**ACTION ITEM:**
Please copy each line of the data that includes the string "lithium".

**RECORDS SHOWN:**
HfSTe, neutral Hf vacancy in a sheet, 36-atom cell, from the pure elements
functional: SevenNet-0 (machine-learned potential)
formation energy: 3.45 eV

InGa2Al3N6 (space group Cm), neutral N vacancy (site 2 of 6), 36-atom cell, from the pure elements
functional: PBE
formation energy: 4.37 eV

W2MoSi6 (space group No. 12), neutral silicon vacancy defect (next to 5 Si and 5 W), relative to the pure elements, supercell of 27 atoms
functional: PET-OMat-S (machine-learned potential)
formation energy: 2.29 eV

cubic perovskite LiBaF3, neutral lithium self-interstitial, relative to the pure elements, supercell of 40 atoms
functional: WC
remark: doubtful: it includes the strain energy of another functional's geometry
formation energy: 3.51 eV

B3 AlSb, neutral antimony-on-aluminum antisite, supercell of 32 atoms, under antimony-rich conditions
functional: PBEsol
formation energy: 1.45 eV

marcasite-type RuSb2 (space group Pnnm), neutral N interstitial, 24-atom cell, Ru-rich
functional: r2SCAN
remark: doubtful: it includes the strain energy of another functional's geometry
formation energy: 2.83 eV

WMoGe2Si2 (space group No. 8), neutral tungsten-on-molybdenum antisite, relative to the pure elements, supercell of 36 atoms
functional: PBE
formation energy: 0.55 eV

In2AlP3 (space group No. 156), neutral aluminum vacancy defect, relative to the pure elements, supercell of 24 atoms
functional: SevenNet-l3i5 (machine-learned potential)
formation energy: 3.88 eV

SnSi3 (space group No. 156), neutral silicon vacancy defect (next to 4 Si), supercell of 36 atoms, under silicon-rich conditions
functional: PBEsol
remark: doubtful
formation energy: 0.76 eV

LiIn (space group No. 221), neutral interstitial nitrogen atom, supercell of 32 atoms, under lithium-rich conditions
functional: SCAN
remark: doubtful: it includes the strain energy of another functional's geometry
formation energy: 1.02 eV

WMoSe4 (space group No. 187), neutral molybdenum-on-selenium antisite (next to 3 W), relative to the pure elements, supercell of 24 atoms
functional: optB88-vdW
remark: doubtful: it includes the strain energy of another functional's geometry
formation energy: 4.79 eV

In2Si2O7 (space group No. 12), neutral oxygen vacancy defect (site 2 of 3), relative to the pure elements, supercell of 33 atoms
functional: MACE-MPA-0 (machine-learned potential)
formation energy: 5.48 eV

ScInSi2O7 (space group No. 5), neutral indium self-interstitial, relative to the pure elements, supercell of 33 atoms
functional: PBE
remark: doubtful: it includes the strain energy of another functional's geometry
formation energy: 4.83 eV

Cd2AsP3 (space group No. 5), neutral interstitial hydrogen atom, relative to the pure elements, supercell of 24 atoms
functional: PBE
remark: doubtful: it includes the strain energy of another functional's geometry
formation energy: 1.30 eV

GeIn2Te4, neutral tellurium vacancy defect (6-fold site) in a sheet, relative to the pure elements, supercell of 28 atoms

**EXPECTED OUTPUT:**
cubic perovskite LiBaF3, neutral lithium self-interstitial, relative to the pure elements, supercell of 40 atoms
LiIn (space group No. 221), neutral interstitial nitrogen atom, supercell of 32 atoms, under lithium-rich conditions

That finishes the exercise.